Work item -
Quote exactly, and only, the lines of the material below from the line with "Relaxed structures: amorphous" through the line with "O 10.373 3.712 5.45".
Excerpted data below:
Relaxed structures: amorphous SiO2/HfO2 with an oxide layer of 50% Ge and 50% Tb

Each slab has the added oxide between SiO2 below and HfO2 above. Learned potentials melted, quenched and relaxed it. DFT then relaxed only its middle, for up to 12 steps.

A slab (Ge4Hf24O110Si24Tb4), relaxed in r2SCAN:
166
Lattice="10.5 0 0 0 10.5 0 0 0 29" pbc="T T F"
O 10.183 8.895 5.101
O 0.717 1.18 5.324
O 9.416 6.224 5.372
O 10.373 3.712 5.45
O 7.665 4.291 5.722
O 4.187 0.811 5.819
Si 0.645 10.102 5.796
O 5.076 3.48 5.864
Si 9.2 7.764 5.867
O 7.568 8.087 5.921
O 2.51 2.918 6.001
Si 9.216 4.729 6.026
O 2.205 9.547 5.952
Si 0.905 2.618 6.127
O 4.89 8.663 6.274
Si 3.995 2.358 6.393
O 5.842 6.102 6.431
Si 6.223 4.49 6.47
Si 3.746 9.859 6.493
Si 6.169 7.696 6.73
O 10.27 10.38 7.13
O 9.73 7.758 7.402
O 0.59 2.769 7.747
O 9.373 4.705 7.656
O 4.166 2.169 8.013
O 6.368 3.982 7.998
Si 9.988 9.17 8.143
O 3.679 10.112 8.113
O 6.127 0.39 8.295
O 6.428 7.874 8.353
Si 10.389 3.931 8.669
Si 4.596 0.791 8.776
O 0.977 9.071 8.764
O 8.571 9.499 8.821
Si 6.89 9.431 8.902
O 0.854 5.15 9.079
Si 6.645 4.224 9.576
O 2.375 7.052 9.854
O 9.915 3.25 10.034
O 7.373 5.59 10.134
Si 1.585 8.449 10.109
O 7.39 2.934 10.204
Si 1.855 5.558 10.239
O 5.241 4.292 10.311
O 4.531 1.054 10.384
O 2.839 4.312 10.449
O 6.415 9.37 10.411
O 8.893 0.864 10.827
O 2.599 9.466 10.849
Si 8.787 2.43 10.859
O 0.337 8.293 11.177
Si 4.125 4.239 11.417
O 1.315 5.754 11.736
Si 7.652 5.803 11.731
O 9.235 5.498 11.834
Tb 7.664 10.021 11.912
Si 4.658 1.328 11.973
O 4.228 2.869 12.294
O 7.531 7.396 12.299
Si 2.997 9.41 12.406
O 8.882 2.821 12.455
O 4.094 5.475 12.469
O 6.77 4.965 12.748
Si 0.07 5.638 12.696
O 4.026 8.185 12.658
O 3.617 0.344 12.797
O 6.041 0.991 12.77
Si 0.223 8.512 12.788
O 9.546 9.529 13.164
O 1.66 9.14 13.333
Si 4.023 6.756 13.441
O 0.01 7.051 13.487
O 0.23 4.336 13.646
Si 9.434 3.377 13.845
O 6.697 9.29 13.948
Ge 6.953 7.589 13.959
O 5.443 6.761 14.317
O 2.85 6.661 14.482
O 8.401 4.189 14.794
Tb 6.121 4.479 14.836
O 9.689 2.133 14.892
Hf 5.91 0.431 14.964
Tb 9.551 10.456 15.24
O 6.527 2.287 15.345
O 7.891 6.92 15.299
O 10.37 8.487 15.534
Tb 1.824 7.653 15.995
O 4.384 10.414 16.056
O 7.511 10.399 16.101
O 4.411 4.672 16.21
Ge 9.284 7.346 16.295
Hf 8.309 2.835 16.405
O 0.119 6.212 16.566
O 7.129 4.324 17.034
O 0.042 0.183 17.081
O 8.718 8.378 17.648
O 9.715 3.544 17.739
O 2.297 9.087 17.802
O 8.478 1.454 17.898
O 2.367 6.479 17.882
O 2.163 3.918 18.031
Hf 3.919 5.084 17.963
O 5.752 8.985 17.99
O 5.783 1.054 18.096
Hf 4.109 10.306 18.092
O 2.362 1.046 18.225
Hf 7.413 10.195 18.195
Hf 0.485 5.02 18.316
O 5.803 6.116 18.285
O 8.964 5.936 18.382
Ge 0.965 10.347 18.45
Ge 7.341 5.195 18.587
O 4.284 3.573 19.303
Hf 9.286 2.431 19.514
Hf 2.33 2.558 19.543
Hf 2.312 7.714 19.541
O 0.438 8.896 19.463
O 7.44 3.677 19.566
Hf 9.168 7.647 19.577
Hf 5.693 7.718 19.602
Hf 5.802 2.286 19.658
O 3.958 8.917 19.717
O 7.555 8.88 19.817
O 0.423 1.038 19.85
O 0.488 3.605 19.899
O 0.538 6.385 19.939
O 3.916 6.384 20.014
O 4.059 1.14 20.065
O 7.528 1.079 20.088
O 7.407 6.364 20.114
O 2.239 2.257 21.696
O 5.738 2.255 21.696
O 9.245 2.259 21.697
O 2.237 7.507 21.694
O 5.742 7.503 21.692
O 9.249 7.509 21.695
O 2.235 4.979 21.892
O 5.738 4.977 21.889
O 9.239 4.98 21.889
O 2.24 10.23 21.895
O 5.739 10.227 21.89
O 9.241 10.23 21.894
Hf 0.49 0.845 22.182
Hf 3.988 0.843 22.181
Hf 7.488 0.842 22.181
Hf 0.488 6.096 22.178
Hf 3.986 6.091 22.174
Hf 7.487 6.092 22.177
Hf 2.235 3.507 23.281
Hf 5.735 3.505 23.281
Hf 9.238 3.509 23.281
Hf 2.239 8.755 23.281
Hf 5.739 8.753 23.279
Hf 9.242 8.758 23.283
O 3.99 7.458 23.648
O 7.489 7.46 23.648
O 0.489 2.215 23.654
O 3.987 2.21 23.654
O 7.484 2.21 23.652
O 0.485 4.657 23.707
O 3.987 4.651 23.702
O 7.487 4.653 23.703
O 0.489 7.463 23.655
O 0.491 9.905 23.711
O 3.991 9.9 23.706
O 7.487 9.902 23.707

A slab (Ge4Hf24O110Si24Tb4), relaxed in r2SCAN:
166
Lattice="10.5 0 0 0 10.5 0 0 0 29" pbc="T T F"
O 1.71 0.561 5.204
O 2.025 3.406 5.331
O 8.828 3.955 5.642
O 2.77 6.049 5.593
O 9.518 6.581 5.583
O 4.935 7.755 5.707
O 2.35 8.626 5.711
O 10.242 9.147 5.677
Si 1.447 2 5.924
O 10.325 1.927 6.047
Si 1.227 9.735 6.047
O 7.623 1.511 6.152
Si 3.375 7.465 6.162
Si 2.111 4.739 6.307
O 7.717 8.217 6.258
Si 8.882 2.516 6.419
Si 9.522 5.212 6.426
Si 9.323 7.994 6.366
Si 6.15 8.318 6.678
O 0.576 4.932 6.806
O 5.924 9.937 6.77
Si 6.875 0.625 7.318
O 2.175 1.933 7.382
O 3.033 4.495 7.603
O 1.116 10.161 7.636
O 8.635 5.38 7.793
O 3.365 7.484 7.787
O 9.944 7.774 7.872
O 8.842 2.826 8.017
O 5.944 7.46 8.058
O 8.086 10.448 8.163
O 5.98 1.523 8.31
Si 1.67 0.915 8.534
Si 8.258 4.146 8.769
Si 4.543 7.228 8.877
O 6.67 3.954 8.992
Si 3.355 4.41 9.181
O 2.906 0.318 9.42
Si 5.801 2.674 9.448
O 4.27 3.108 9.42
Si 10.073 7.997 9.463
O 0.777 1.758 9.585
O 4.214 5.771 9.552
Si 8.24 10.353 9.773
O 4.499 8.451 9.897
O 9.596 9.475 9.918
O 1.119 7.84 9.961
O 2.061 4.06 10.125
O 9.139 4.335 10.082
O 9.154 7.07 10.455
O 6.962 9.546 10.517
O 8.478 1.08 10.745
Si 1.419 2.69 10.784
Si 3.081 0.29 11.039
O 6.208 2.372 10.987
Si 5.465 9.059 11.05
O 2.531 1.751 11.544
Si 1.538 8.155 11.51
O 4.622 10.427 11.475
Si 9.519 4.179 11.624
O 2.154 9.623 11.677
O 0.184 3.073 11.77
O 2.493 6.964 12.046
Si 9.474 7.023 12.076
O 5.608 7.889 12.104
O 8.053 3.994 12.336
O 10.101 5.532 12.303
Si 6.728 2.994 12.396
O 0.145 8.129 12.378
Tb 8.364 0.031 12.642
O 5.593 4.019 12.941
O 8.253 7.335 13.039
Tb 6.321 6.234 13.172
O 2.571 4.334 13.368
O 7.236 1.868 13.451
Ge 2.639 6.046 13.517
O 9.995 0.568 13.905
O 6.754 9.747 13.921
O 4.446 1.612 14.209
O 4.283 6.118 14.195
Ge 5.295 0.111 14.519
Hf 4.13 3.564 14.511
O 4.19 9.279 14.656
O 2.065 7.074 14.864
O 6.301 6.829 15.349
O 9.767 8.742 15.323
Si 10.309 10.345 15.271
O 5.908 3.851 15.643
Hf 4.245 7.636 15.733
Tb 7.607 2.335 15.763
End of Excerpted data.
Excerpted data below:
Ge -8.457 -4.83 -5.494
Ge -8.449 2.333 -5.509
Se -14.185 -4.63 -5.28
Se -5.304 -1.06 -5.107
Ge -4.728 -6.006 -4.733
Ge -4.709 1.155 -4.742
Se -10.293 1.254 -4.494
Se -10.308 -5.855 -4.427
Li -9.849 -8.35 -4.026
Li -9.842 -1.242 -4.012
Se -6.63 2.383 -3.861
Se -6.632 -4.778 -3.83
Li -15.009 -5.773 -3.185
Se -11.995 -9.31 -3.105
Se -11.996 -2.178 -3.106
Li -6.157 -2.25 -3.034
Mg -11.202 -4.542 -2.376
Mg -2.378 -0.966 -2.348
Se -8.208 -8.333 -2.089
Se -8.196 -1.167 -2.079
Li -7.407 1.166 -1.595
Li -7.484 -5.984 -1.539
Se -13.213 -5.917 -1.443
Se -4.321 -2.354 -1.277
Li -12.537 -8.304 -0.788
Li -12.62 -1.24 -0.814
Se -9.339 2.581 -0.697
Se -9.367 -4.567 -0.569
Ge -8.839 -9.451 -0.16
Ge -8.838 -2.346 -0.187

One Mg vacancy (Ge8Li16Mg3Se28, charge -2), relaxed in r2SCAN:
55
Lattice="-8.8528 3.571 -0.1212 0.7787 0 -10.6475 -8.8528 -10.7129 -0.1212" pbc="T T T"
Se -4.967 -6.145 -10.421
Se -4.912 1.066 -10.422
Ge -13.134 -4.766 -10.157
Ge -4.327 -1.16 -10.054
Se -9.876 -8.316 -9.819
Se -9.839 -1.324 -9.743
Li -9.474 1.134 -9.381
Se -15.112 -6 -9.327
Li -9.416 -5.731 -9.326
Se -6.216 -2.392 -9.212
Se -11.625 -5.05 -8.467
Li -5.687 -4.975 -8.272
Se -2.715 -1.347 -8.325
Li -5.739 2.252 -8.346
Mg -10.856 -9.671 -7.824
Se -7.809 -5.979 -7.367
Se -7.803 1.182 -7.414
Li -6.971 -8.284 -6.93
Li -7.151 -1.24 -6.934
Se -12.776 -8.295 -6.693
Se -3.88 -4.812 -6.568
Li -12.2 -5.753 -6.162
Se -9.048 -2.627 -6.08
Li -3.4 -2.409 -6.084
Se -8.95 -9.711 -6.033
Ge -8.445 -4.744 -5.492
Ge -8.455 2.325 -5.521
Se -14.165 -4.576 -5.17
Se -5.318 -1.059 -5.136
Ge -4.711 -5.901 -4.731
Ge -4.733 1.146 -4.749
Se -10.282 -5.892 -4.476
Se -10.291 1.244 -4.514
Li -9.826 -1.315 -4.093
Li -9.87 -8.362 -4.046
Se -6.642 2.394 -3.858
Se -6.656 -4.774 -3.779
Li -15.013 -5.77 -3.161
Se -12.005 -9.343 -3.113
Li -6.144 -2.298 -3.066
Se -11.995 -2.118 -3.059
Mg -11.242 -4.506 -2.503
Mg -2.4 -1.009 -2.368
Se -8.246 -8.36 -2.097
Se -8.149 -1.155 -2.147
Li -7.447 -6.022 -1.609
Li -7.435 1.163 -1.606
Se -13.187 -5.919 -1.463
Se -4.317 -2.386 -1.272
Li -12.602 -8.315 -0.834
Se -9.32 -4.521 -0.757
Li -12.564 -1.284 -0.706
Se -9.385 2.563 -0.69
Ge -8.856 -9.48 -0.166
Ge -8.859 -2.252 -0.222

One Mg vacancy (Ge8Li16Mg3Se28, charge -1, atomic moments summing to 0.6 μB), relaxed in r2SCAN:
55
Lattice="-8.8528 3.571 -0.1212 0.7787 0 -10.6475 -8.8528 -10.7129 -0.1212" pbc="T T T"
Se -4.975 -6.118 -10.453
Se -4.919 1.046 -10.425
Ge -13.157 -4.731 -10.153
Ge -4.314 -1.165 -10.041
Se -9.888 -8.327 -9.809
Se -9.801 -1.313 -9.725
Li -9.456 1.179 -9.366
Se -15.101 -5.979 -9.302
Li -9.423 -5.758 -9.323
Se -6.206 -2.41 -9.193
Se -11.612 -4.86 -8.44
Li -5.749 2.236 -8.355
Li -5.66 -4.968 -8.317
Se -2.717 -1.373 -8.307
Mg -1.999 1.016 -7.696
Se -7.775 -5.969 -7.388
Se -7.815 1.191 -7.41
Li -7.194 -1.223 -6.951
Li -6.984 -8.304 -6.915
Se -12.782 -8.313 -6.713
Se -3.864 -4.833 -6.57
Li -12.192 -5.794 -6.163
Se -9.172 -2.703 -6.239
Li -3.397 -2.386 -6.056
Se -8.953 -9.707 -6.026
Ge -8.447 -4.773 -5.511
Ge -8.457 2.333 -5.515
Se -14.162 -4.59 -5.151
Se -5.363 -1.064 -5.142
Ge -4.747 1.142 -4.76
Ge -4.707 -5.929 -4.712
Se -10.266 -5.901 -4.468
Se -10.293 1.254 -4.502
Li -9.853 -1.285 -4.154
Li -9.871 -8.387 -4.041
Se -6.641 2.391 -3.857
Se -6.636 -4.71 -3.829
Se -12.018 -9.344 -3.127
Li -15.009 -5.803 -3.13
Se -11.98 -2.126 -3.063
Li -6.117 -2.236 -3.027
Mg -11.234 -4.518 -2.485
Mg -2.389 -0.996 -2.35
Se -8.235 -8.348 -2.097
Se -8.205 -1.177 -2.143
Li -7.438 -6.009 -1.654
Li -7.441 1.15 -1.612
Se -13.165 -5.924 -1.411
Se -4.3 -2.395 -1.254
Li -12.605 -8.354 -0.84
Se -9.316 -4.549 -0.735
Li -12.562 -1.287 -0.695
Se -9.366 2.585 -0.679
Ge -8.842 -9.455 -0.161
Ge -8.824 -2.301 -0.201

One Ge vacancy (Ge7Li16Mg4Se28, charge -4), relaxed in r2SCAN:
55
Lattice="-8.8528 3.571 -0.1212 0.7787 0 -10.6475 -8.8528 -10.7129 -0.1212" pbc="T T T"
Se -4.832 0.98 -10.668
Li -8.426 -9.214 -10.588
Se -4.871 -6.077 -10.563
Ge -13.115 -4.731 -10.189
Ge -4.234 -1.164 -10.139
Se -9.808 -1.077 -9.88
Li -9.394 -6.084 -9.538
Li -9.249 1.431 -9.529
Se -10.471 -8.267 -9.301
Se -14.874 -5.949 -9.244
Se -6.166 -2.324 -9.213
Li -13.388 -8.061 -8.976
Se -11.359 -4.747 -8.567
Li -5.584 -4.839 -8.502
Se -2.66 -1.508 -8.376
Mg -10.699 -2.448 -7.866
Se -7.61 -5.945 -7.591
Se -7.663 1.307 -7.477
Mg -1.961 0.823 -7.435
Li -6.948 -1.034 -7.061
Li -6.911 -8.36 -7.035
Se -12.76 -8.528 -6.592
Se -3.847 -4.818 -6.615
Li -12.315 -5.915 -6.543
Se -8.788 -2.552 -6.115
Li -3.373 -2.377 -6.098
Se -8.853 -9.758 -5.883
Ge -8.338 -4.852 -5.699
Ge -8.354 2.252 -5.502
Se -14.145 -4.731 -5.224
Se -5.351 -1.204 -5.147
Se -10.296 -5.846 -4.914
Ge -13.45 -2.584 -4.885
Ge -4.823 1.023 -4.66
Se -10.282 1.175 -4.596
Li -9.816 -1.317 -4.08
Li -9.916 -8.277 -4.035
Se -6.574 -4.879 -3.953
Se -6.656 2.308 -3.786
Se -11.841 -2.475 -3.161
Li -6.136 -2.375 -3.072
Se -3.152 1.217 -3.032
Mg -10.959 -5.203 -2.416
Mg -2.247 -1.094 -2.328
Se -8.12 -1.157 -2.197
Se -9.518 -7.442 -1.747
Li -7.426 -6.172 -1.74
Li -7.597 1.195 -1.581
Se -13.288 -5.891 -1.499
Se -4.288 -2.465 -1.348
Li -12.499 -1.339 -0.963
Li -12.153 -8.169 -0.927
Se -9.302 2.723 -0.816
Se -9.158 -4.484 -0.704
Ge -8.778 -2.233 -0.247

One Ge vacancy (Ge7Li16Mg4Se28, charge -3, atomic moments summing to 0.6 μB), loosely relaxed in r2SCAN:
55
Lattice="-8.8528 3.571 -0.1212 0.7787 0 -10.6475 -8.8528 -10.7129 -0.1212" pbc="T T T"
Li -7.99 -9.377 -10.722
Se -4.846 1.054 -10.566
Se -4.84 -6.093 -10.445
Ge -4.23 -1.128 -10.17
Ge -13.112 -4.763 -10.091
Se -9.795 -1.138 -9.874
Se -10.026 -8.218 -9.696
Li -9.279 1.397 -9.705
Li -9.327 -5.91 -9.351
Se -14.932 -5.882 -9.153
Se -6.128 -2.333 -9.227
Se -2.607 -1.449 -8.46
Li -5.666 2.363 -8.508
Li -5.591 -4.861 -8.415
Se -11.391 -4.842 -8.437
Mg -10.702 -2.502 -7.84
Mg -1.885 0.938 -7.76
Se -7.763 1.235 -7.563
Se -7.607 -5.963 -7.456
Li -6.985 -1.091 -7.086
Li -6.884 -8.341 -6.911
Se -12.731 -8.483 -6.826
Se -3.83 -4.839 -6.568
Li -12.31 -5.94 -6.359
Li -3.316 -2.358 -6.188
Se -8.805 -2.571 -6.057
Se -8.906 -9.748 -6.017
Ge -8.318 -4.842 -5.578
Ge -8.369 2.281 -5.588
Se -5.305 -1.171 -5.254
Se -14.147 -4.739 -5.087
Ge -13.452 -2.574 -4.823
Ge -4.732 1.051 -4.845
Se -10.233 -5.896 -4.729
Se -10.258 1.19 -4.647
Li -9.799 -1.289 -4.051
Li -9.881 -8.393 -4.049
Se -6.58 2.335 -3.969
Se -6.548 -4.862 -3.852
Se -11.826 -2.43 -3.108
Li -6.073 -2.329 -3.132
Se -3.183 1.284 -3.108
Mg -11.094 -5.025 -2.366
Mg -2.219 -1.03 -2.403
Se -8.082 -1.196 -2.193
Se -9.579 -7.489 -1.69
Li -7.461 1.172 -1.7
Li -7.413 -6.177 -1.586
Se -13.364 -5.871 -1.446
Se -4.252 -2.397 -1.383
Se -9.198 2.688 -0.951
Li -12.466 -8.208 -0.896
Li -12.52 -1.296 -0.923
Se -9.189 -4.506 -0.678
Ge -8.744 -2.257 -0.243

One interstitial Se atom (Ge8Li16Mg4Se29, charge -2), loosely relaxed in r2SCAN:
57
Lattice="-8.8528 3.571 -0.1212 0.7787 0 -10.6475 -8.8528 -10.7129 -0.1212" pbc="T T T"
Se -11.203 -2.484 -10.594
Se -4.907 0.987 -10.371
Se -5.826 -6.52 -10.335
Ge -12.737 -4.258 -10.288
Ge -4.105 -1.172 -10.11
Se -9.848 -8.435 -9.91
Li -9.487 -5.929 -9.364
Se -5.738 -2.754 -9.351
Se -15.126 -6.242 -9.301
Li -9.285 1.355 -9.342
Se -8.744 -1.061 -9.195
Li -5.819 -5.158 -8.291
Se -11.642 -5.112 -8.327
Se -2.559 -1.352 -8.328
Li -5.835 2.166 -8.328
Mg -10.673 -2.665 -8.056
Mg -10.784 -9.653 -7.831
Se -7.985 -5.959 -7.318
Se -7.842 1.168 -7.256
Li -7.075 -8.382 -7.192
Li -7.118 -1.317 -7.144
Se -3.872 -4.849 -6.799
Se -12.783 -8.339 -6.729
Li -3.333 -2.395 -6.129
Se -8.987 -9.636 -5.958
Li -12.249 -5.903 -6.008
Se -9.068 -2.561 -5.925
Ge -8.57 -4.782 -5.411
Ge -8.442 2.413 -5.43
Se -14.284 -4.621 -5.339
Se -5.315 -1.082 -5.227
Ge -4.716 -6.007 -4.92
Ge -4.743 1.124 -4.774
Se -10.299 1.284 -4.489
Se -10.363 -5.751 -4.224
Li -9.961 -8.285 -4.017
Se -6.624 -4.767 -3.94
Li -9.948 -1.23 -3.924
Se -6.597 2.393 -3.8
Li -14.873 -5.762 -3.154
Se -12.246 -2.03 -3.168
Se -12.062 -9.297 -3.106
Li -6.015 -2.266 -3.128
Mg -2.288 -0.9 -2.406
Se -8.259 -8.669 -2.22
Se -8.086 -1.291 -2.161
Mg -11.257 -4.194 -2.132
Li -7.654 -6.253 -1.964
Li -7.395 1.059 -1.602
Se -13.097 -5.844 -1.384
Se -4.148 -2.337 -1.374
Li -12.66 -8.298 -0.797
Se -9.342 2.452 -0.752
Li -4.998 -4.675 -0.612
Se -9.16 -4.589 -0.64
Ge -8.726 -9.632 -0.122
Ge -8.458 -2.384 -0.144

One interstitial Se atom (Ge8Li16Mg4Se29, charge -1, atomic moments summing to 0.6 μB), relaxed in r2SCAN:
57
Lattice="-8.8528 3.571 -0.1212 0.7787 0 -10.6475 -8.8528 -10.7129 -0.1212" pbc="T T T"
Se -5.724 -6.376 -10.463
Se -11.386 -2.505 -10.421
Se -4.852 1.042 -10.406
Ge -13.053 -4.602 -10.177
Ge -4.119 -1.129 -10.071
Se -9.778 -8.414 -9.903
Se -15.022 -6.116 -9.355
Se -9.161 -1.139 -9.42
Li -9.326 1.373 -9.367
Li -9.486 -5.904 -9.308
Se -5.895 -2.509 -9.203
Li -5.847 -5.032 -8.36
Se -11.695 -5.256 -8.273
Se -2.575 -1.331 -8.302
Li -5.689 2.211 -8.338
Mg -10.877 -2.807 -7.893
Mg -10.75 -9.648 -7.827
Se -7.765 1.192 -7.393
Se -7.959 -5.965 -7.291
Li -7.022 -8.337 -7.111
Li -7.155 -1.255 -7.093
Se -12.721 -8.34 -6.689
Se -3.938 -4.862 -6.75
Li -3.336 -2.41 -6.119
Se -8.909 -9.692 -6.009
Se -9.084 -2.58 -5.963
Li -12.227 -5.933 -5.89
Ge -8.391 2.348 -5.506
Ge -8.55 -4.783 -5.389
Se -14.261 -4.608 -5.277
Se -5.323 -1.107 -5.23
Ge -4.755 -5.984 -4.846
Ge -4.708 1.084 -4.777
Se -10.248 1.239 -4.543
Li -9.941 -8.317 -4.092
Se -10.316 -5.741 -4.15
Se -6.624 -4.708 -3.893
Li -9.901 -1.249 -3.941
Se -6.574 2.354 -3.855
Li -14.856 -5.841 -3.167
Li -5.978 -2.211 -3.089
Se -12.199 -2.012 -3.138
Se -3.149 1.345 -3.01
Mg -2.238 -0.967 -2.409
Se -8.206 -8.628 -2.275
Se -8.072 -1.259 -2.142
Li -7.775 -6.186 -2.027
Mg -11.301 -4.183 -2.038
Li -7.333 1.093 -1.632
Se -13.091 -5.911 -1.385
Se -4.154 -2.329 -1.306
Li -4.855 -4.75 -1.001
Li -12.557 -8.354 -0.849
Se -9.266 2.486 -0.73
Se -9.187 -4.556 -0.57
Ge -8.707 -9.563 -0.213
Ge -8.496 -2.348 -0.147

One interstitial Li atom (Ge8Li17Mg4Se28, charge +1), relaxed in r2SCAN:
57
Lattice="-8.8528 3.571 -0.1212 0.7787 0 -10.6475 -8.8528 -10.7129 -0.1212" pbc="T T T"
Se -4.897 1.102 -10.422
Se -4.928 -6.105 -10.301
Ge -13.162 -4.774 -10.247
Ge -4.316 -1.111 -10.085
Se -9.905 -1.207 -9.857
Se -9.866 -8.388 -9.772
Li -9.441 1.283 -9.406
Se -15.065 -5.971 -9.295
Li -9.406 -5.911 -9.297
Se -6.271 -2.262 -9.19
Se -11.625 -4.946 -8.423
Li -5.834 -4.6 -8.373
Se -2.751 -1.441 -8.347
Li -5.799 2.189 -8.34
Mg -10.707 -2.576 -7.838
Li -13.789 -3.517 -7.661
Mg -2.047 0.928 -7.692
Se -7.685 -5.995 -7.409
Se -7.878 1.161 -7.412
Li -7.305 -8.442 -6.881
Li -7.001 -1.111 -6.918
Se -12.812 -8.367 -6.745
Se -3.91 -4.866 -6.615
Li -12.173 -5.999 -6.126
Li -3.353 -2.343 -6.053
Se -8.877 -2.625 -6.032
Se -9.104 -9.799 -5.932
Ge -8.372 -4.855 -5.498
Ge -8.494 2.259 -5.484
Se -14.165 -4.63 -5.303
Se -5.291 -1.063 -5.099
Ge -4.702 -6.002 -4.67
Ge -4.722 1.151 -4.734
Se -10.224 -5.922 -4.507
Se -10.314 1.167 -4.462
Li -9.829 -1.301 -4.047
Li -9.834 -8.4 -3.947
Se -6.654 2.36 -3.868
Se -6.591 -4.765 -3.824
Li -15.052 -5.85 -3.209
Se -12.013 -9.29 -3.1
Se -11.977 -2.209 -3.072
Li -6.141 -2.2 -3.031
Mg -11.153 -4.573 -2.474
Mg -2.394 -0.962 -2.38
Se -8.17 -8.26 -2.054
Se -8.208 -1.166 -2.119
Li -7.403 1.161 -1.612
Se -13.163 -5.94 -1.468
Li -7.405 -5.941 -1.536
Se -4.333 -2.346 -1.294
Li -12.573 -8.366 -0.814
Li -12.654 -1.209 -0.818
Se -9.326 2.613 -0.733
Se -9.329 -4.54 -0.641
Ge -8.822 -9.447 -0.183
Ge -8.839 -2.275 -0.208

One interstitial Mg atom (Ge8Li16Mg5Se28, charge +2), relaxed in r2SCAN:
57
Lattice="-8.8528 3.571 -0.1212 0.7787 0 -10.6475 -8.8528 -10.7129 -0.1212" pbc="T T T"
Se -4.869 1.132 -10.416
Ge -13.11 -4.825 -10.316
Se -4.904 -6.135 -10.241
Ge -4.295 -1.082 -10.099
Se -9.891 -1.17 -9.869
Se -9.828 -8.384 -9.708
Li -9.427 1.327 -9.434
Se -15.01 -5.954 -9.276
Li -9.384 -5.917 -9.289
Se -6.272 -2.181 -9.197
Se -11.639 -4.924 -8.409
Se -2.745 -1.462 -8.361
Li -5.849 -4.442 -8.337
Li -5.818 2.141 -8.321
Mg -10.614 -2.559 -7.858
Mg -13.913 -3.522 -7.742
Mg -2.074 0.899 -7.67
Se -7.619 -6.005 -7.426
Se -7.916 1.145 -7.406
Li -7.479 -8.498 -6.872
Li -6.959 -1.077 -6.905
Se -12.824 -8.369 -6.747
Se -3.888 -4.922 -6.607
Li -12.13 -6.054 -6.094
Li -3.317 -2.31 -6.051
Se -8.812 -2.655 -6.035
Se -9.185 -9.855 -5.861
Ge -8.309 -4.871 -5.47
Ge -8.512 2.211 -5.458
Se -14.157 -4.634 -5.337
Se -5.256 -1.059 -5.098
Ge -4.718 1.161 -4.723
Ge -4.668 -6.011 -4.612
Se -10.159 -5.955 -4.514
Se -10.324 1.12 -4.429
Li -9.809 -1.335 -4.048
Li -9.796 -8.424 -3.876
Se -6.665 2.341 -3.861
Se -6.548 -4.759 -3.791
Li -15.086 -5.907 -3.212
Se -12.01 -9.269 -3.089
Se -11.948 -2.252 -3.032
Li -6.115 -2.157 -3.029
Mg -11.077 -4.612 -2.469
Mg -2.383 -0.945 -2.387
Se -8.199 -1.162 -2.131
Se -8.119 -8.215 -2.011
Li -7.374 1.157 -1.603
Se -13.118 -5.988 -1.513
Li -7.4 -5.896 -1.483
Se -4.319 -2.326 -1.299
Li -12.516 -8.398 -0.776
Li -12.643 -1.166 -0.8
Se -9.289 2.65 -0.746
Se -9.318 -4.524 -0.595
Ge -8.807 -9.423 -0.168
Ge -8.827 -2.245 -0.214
End of Excerpted data.
Solution for this problem -
Relaxed structures: amorphous SiO2/HfO2 with an oxide layer of 50% Ge and 50% Tb

Each slab has the added oxide between SiO2 below and HfO2 above. Learned potentials melted, quenched and relaxed it. DFT then relaxed only its middle, for up to 12 steps.

A slab (Ge4Hf24O110Si24Tb4), relaxed in r2SCAN:
166
Lattice="10.5 0 0 0 10.5 0 0 0 29" pbc="T T F"
O 10.183 8.895 5.101
O 0.717 1.18 5.324
O 9.416 6.224 5.372
O 10.373 3.712 5.45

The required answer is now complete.